Task directions: Each line from the beginning of the entries below through the line that includes "Calculations on a neutral H" must be returned exactly as given.
**** Data for processing ****
DFT results

With DFT-LDA, we obtain for Sn on the Mg site in post-perovskite MgGeO3 in Cmcm, no. 63 (site fraction 1/6) (remark: doubtful: it includes the strain energy of another functional's geometry) a substitution energy of 5.10 eV.
Calculations on C on the N site in Al4NPAs2 in Pmm2, no. 25 (site fraction 1/4) with HSE03 yield a density of states within about 0.4 eV of the Fermi level of 0.143 states/eV per atom.
Calculations on Ga6Te4SeS in Cm, no. 8 with rVV10 yield a volume of 29.0 Å³ per atom.
With HISS, we obtain for the (10-11) surface plane of PdTl2F6 in P-3m1, no. 164 (10.4 Å thick film) a calculated smallest direct gap of 4.315 eV.
With HSE, we obtain for K3Mg2ZnAs3O12 in C2 a formation energy of -1.91 eV per atom.
Calculations on Sc3RhGaAl2SnGe in Pm, no. 6 with GGA-PBEsol yield a formation energy of -0.80 eV per atom.
With GGA-PBEsol, we obtain for Ga on the W site in WO3 in P4/nmm, no. 129 (site fraction 1/8) a substitution energy of 7.41 eV.
Calculations on the (110) surface plane of Hf2Pt2InSb in I-42d, no. 122 (6.7 Å thick film) with r2SCAN+D3(BJ) yield a surface energy of 2.13 J/m².
Calculations on a neutral H interstitial in Pt3B in P2221 (32-atom cell) with r2SCAN+SOC yield a density of states within about 0.4 eV of the Fermi level of 0.427 states/eV per atom.
With r2SCAN+D3(BJ)+SOC, we obtain for ScIBr in P21/m, no. 11 a density of states within about 0.4 eV of the Fermi level of 0.720 states/eV per atom.
With r²SCAN, we obtain for the (11-20) surface plane of LaPbSbO6 in P312, no. 149 (8.2 Å thick film) a calculated band gap of 2.01 eV.
Calculations on V3MnGa2C2 in P3m1, no. 156 with GGA-PBEsol yield an elastic constant C13 of 128.4 GPa, an elastic constant C33 of 313.9 GPa, an elastic constant C44 of 140.5 GPa, a largest spin moment on one atom of 1.457 μB and a Poisson's ratio (Hill average) of 0.232.
With optB88-vdW, we obtain for B on the Si site in scheelite-type ZrSiO4 (site fraction 1/10) (remark: doubtful: it includes the strain energy of another functional's geometry) a substitution energy of 3.68 eV.
Calculations on the (001) surface of Ca2BiF in P21/c (13.8 Å film) with HISS (remark: doubtful: it includes the strain energy of another functional's geometry) yield a surface energy of 0.41 J/m².
Calculations on the (11-20) surface plane of LiBeAs in P63mc, no. 186 (9.6 Å thick film) with r2SCAN+D4 yield an ionization energy of 4.15 eV.
Calculations on the (010) surface of MoCr in Cmmm (10.7 Å film) with DFT-LDA (remark: doubtful: it includes the strain energy of another functional's geometry) yield a surface energy of 3.17 J/m².
With GGA-PBEsol, we obtain for the neutral O vacancy (site 3 of 4) in MgCrP2O7 in C2, no. 5 (33-atom supercell) a calculated gap between filled and empty levels of 0.733 eV.
In the lab, MgTe (zincblende, F-43m) shows a band gap of 3.4 eV (direct, low temperature). With HSE06+D3, we obtain for MgTe in R-3m a calculated smallest direct gap of 3.013 eV.
Calculations on Y on the Gd site in GdPdCd in P-62m, no. 189 (doped with 11.1% yttrium) with GGA-PBEsol yield a density of states within about 0.4 eV of the Fermi level of 0.952 states/eV per atom, a spin polarisation near the Fermi level of -27.25 %, a net spin moment of the cell of 57.34 μB and a largest spin moment on one atom of 7.019 μB.
With SG4, we obtain for the neutral Sn vacancy (site 2 of 4) in Sn4S5Te3 in Pm, no. 6 (24-site supercell, all Δμ = 0 relative to the elemental phases) (remark: doubtful: it includes the strain energy of another functional's geometry) a formation energy of 1.90 eV.
With AM05, we obtain for neutral Sb on the Au site in Ni3AuSb8 in R-3, no. 148 (48-site supercell, all Δμ = 0 relative to the elemental phases) (remark: doubtful: it includes the strain energy of another functional's geometry) a formation energy of 0.54 eV.
With HSE06+D3, we obtain for S on the Cl site (site 2 of 3) in La2H2Cl3I in P3m1, no. 156 (site fraction 1/12) a calculated widest gap near the Fermi level of 3.425 eV, a calculated gap between filled and empty levels of 1.044 eV, a net spin moment of the cell of 1 μB and a largest spin moment on one atom of 0.497 μB.
Calculations on the (101) surface of Ti2Fe in I4/mmm (8.4 Å film) with CHGNet 0.3.0 (machine-learned potential) yield a surface energy of 1.97 J/m².
Calculations on the (111) surface plane of Rb2ReCl6 in Fm-3m, no. 225 (5.7 Å thick film) with GGA-PBEsol (remark: not the ground state) yield a surface energy of 0.07 J/m².
Calculations on a neutral P self-interstitial in Ga3P2As in C2/m, no. 12 (36-atom supercell) with r²SCAN yield a largest shift of a host atom of 1.215 Å.
With TASK, we obtain for LuHOSe in P21/m, no. 11 a calculated smallest direct gap of 4.306 eV.
With HSE, we obtain for the (11-20) surface plane of LaIrCoO6 in P312, no. 149 (5.0 Å thick film) (remark: doubtful) an electron affinity of 4.88 eV.
Calculations on the (001) surface plane of RhNbO4 in P2/c, no. 13 (5.1 Å thick film) with HSE yield a surface energy of 1.31 J/m².
With PET-OMat-S (machine-learned potential), we obtain for the (100) surface plane of NiAgCu2 in I4/mmm, no. 139 (5.6 Å thick film) a surface energy of 1.48 J/m².
With r²SCAN, we obtain for Hf substituting for Sc in ScVO4 in C2/c (1 in 4) a net spin moment of the cell of 0.999 μB and a largest spin moment on one atom of 0.470 μB.
With OFR2, we obtain for ScPtGa in P31m, no. 157 a density of states within about 0.4 eV of the Fermi level of 0.574 states/eV per atom.
With HSE, we obtain for KNa2P in Pmmn a lattice constant a of 4.923 Å, a lattice constant b of 6.445 Å, a lattice constant c of 7.080 Å, a density of 1.716 g/cm³, a mean distance to the nearest neighbour of 3.062 Å and a shortest distance between two atoms of 2.924 Å.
****
Response to the exercise:
DFT results

With DFT-LDA, we obtain for Sn on the Mg site in post-perovskite MgGeO3 in Cmcm, no. 63 (site fraction 1/6) (remark: doubtful: it includes the strain energy of another functional's geometry) a substitution energy of 5.10 eV.
Calculations on C on the N site in Al4NPAs2 in Pmm2, no. 25 (site fraction 1/4) with HSE03 yield a density of states within about 0.4 eV of the Fermi level of 0.143 states/eV per atom.
Calculations on Ga6Te4SeS in Cm, no. 8 with rVV10 yield a volume of 29.0 Å³ per atom.
With HISS, we obtain for the (10-11) surface plane of PdTl2F6 in P-3m1, no. 164 (10.4 Å thick film) a calculated smallest direct gap of 4.315 eV.
With HSE, we obtain for K3Mg2ZnAs3O12 in C2 a formation energy of -1.91 eV per atom.
Calculations on Sc3RhGaAl2SnGe in Pm, no. 6 with GGA-PBEsol yield a formation energy of -0.80 eV per atom.
With GGA-PBEsol, we obtain for Ga on the W site in WO3 in P4/nmm, no. 129 (site fraction 1/8) a substitution energy of 7.41 eV.
Calculations on the (110) surface plane of Hf2Pt2InSb in I-42d, no. 122 (6.7 Å thick film) with r2SCAN+D3(BJ) yield a surface energy of 2.13 J/m².
Calculations on a neutral H interstitial in Pt3B in P2221 (32-atom cell) with r2SCAN+SOC yield a density of states within about 0.4 eV of the Fermi level of 0.427 states/eV per atom.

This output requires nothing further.